Problem description » The listing is to be printed in full, exactly as given.

Exercise input »

Predictions of a model fitted to DFT for possibly hypothetical materials (not simulated directly)

At the ML-r2SCAN+rVV10 level, amorphous Al46Mg30Si24 oxide (remark: a learned potential made the glass) shows a density of 2.89 g/cm³.
According to ML-r2SCAN+rVV10, (SiO₂)₀.₆₅₁(La₂O₃)₀.₁₈₃(TiO₂)₀.₁₆₆ glass (remark: a learned potential made the glass) has a density of 3.98 g/cm³.
According to ML-r2SCAN+rVV10, (Ta₂O₅)₀.₇₄(La₂O₃)₀.₂₆ glass (remark: a learned potential made the glass) has a density of 7.42 g/cm³.
According to ML-r2SCAN+rVV10, (SiO₂)₀.₇₆₅(In₂O₃)₀.₁₄₈(P₂O₅)₀.₀₈₆ glass (remark: a learned potential made the glass) has a density of 3.20 g/cm³.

Output of the task »
Predictions of a model fitted to DFT for possibly hypothetical materials (not simulated directly)

At the ML-r2SCAN+rVV10 level, amorphous Al46Mg30Si24 oxide (remark: a learned potential made the glass) shows a density of 2.89 g/cm³.
According to ML-r2SCAN+rVV10, (SiO₂)₀.₆₅₁(La₂O₃)₀.₁₈₃(TiO₂)₀.₁₆₆ glass (remark: a learned potential made the glass) has a density of 3.98 g/cm³.
According to ML-r2SCAN+rVV10, (Ta₂O₅)₀.₇₄(La₂O₃)₀.₂₆ glass (remark: a learned potential made the glass) has a density of 7.42 g/cm³.
According to ML-r2SCAN+rVV10, (SiO₂)₀.₇₆₅(In₂O₃)₀.₁₄₈(P₂O₅)₀.₀₈₆ glass (remark: a learned potential made the glass) has a density of 3.20 g/cm³.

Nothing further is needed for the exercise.